◆ Task item
Keeping every line intact, repeat the data word for word.

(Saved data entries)
First-principles data

Compound & Space group & System & Theory & Remark & Result \\
\hline
Li2ThSnSe4 & P2/m & - & r2SCAN+rVV10 & - & Vzz(Th) -12.8 ×10²¹ V/m²; asymmetry parameter η of the Th EFG tensor 0.82; abs(CQ) for Th 962 MHz; highest pure quadrupole resonance frequency of thorium 262 MHz; Vzz(Sn) 2.46 ×10²¹ V/m²; asymmetry parameter η of the Sn EFG tensor 0.40 \\
Na3SmSc2Te6 & C2/m & - & HSE06 & 4f levels left out & calculated Eg 1.51 eV \\
AgBiMo2O8 & I-4 & - & r2SCAN shifted to the HSE06 gap & - & RI (long-wavelength limit) 2.34; optical permittivity ε_opt 5.46; index of refraction n for 589 nm light 2.44; Δn(λ → ∞) 0.100; refractive-index anisotropy at 589 nm 0.126; constringence 17 \\
Pd2GeSb & P21/c & - & r²SCAN & - & heat of formation -0.38 eV per atom \\
KLaTiO4 & P4/nmm & - & r²SCAN & - & average QTAIM charge of K 0.84 e; average QTAIM charge of La 2.12 e; average QTAIM charge of Ti 2.27 e; average QTAIM charge of O -1.31 e \\
ZnSc6S4 & Cmcm & - & r²SCAN & - & bare plasma frequency ωpl 2.44 eV; rms Fermi velocity ⟨v_F²⟩^(1/2) 2.72 ×10⁵ m/s; ρ0 × λ 24.0 ×10⁻¹⁶ Ω m²; lowest Drude plasma frequency 2.13 eV; ħω_p (max) 2.69 eV; ρ × λ (best axis) 19.4 ×10⁻¹⁶ Ω m² \\
CoNi5 & P-6m2 & - & r²SCAN & - & CIELAB lightness L* 87; color coordinate a* -2; yellowness (b*) 2; chroma in the CIE L*a*b* colour space 3 \\
C6H17Ag2N3O5S2 & P21 & - & HSE06 & - & calculated minimum direct band gap 3.37 eV; calculated band gap in the presence of spin-orbit coupling 3.34 eV \\
LuYSi2O7 & C2 & - & r²SCAN & - & stiffness matrix element C46 27.4 GPa \\
C18H8B2N4S4 & P-1 & - & r2SCAN+rVV10 shifted to the HSE06 gap & - & direct absorption edge (α = 10 μm⁻¹) 1.83 eV; theoretical maximum power conversion efficiency of a 0.5 μm thick solar cell from direct absorption 19.7 % \\
BaMnAsF & P4/nmm & - & r2SCAN shifted to the HSE06 gap & - & RI (long-wavelength limit) 2.58; optical permittivity ε_opt 6.66; index of refraction n for 589 nm light 2.95; Δn(λ → ∞) 0.292; refractive-index anisotropy at 589 nm 0.503; direct absorption edge (α = 1 μm⁻¹) 1.88 eV \\
BaPdZnSi2 & I-4m2 & - & r²SCAN & - & volume 20.0 Å³/atom \\
Y5CoSe4 & I4/m & - & r²SCAN & - & worst-axis ρ0λ 464 ×10⁻¹⁶ Ω m² \\
La2Pd2In3 & C2/m & - & r²SCAN & - & abs(CQ) for Pd 128 MHz; highest pure quadrupole resonance frequency of palladium 36.0 MHz \\
Hf2Ru3Sb2 & R3m & 121Sb Mössbauer spectrum & r²SCAN & - & mean isomer shift δ with respect to InSb 3.10 mm/s \\
Sr2PtAuIn4 & Amm2 & - & r²SCAN & metallic, and in good metals electrons carry most of the heat & bulk modulus divided by modulus of rigidity 1.96; speed of sound (longitudinal) 3.27 km/s; sound velocity vT (shear mode) 1.80 km/s; Debye-averaged speed of sound 2.01 km/s; Debye characteristic temperature 204 K; lower limit of lattice thermal conductivity 0.45 W m⁻¹ K⁻¹ \\
C12H13BN8 & P21 & - & r2SCAN+rVV10 & - & average QTAIM charge of C 0.60 e; average QTAIM charge of H 0.15 e; average QTAIM charge of B 2.32 e; average QTAIM charge of N -1.44 e \\
Ca4GaNbO8 & P21/c & - & r²SCAN & - & occupation n_4s per Ga atom 0.6; occupied Ga 4s band center relative to the valence band maximum -6.78 eV; occupation n_4p per Ga atom 0.9; occupied Ga 4p band center relative to the valence band maximum -2.48 eV; occupation n_4d per Nb atom 2.6; occupied Nb 4d band center relative to the valence band maximum -3.50 eV \\
C6H16N2O6 & P21 & - & r2SCAN+rVV10 & - & energy above the convex hull 116 meV atom⁻¹; cohesive energy of the solid 4.28 eV per atom; mass per unit volume 1.47 g/cm3 \\
NbNi9Al2 & P4/mmm & - & r²SCAN & - & Nb 4d partial density of states at the Fermi level per eV per Nb atom 0.14; Ni 3d partial density of states at the Fermi level per eV per Ni atom 0.55; Al 3p partial density of states at the Fermi level per eV per Al atom 0.083 \\
La3CoBi & Pm-3m & - & r2SCAN+rVV10 & - & distance between the nearest lanthanum and cobalt atoms 2.64 Å; distance between the nearest lanthanum and bismuth atoms 3.73 Å \\
BiMoO4 & Pnc2 & - & r2SCAN+U & - & electron effective mass along the a axis 0.81 m_e; me* along c 1.1 m_e; conduction-band effective mass along b 35 m_e \\
TiMoAs & P-62m & - & r²SCAN & - & stiffness matrix element C11 330 GPa; stiffness matrix element C12 171 GPa; stiffness matrix element C13 124 GPa; stiffness matrix element C33 284 GPa; stiffness matrix element C44 105 GPa \\
HfIr2 & I41/amd & - & r²SCAN & - & volume 16.0 Å³/atom \\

◆ Response area
First-principles data

Compound & Space group & System & Theory & Remark & Result \\
\hline
Li2ThSnSe4 & P2/m & - & r2SCAN+rVV10 & - & Vzz(Th) -12.8 ×10²¹ V/m²; asymmetry parameter η of the Th EFG tensor 0.82; abs(CQ) for Th 962 MHz; highest pure quadrupole resonance frequency of thorium 262 MHz; Vzz(Sn) 2.46 ×10²¹ V/m²; asymmetry parameter η of the Sn EFG tensor 0.40 \\
Na3SmSc2Te6 & C2/m & - & HSE06 & 4f levels left out & calculated Eg 1.51 eV \\
AgBiMo2O8 & I-4 & - & r2SCAN shifted to the HSE06 gap & - & RI (long-wavelength limit) 2.34; optical permittivity ε_opt 5.46; index of refraction n for 589 nm light 2.44; Δn(λ → ∞) 0.100; refractive-index anisotropy at 589 nm 0.126; constringence 17 \\
Pd2GeSb & P21/c & - & r²SCAN & - & heat of formation -0.38 eV per atom \\
KLaTiO4 & P4/nmm & - & r²SCAN & - & average QTAIM charge of K 0.84 e; average QTAIM charge of La 2.12 e; average QTAIM charge of Ti 2.27 e; average QTAIM charge of O -1.31 e \\
ZnSc6S4 & Cmcm & - & r²SCAN & - & bare plasma frequency ωpl 2.44 eV; rms Fermi velocity ⟨v_F²⟩^(1/2) 2.72 ×10⁵ m/s; ρ0 × λ 24.0 ×10⁻¹⁶ Ω m²; lowest Drude plasma frequency 2.13 eV; ħω_p (max) 2.69 eV; ρ × λ (best axis) 19.4 ×10⁻¹⁶ Ω m² \\
CoNi5 & P-6m2 & - & r²SCAN & - & CIELAB lightness L* 87; color coordinate a* -2; yellowness (b*) 2; chroma in the CIE L*a*b* colour space 3 \\
C6H17Ag2N3O5S2 & P21 & - & HSE06 & - & calculated minimum direct band gap 3.37 eV; calculated band gap in the presence of spin-orbit coupling 3.34 eV \\
LuYSi2O7 & C2 & - & r²SCAN & - & stiffness matrix element C46 27.4 GPa \\
C18H8B2N4S4 & P-1 & - & r2SCAN+rVV10 shifted to the HSE06 gap & - & direct absorption edge (α = 10 μm⁻¹) 1.83 eV; theoretical maximum power conversion efficiency of a 0.5 μm thick solar cell from direct absorption 19.7 % \\
BaMnAsF & P4/nmm & - & r2SCAN shifted to the HSE06 gap & - & RI (long-wavelength limit) 2.58; optical permittivity ε_opt 6.66; index of refraction n for 589 nm light 2.95; Δn(λ → ∞) 0.292; refractive-index anisotropy at 589 nm 0.503; direct absorption edge (α = 1 μm⁻¹) 1.88 eV \\
BaPdZnSi2 & I-4m2 & - & r²SCAN & - & volume 20.0 Å³/atom \\
Y5CoSe4 & I4/m & - & r²SCAN & - & worst-axis ρ0λ 464 ×10⁻¹⁶ Ω m² \\
La2Pd2In3 & C2/m & - & r²SCAN & - & abs(CQ) for Pd 128 MHz; highest pure quadrupole resonance frequency of palladium 36.0 MHz \\
Hf2Ru3Sb2 & R3m & 121Sb Mössbauer spectrum & r²SCAN & - & mean isomer shift δ with respect to InSb 3.10 mm/s \\
Sr2PtAuIn4 & Amm2 & - & r²SCAN & metallic, and in good metals electrons carry most of the heat & bulk modulus divided by modulus of rigidity 1.96; speed of sound (longitudinal) 3.27 km/s; sound velocity vT (shear mode) 1.80 km/s; Debye-averaged speed of sound 2.01 km/s; Debye characteristic temperature 204 K; lower limit of lattice thermal conductivity 0.45 W m⁻¹ K⁻¹ \\
C12H13BN8 & P21 & - & r2SCAN+rVV10 & - & average QTAIM charge of C 0.60 e; average QTAIM charge of H 0.15 e; average QTAIM charge of B 2.32 e; average QTAIM charge of N -1.44 e \\
Ca4GaNbO8 & P21/c & - & r²SCAN & - & occupation n_4s per Ga atom 0.6; occupied Ga 4s band center relative to the valence band maximum -6.78 eV; occupation n_4p per Ga atom 0.9; occupied Ga 4p band center relative to the valence band maximum -2.48 eV; occupation n_4d per Nb atom 2.6; occupied Nb 4d band center relative to the valence band maximum -3.50 eV \\
C6H16N2O6 & P21 & - & r2SCAN+rVV10 & - & energy above the convex hull 116 meV atom⁻¹; cohesive energy of the solid 4.28 eV per atom; mass per unit volume 1.47 g/cm3 \\
NbNi9Al2 & P4/mmm & - & r²SCAN & - & Nb 4d partial density of states at the Fermi level per eV per Nb atom 0.14; Ni 3d partial density of states at the Fermi level per eV per Ni atom 0.55; Al 3p partial density of states at the Fermi level per eV per Al atom 0.083 \\
La3CoBi & Pm-3m & - & r2SCAN+rVV10 & - & distance between the nearest lanthanum and cobalt atoms 2.64 Å; distance between the nearest lanthanum and bismuth atoms 3.73 Å \\
BiMoO4 & Pnc2 & - & r2SCAN+U & - & electron effective mass along the a axis 0.81 m_e; me* along c 1.1 m_e; conduction-band effective mass along b 35 m_e \\
TiMoAs & P-62m & - & r²SCAN & - & stiffness matrix element C11 330 GPa; stiffness matrix element C12 171 GPa; stiffness matrix element C13 124 GPa; stiffness matrix element C33 284 GPa; stiffness matrix element C44 105 GPa \\
HfIr2 & I41/amd & - & r²SCAN & - & volume 16.0 Å³/atom \\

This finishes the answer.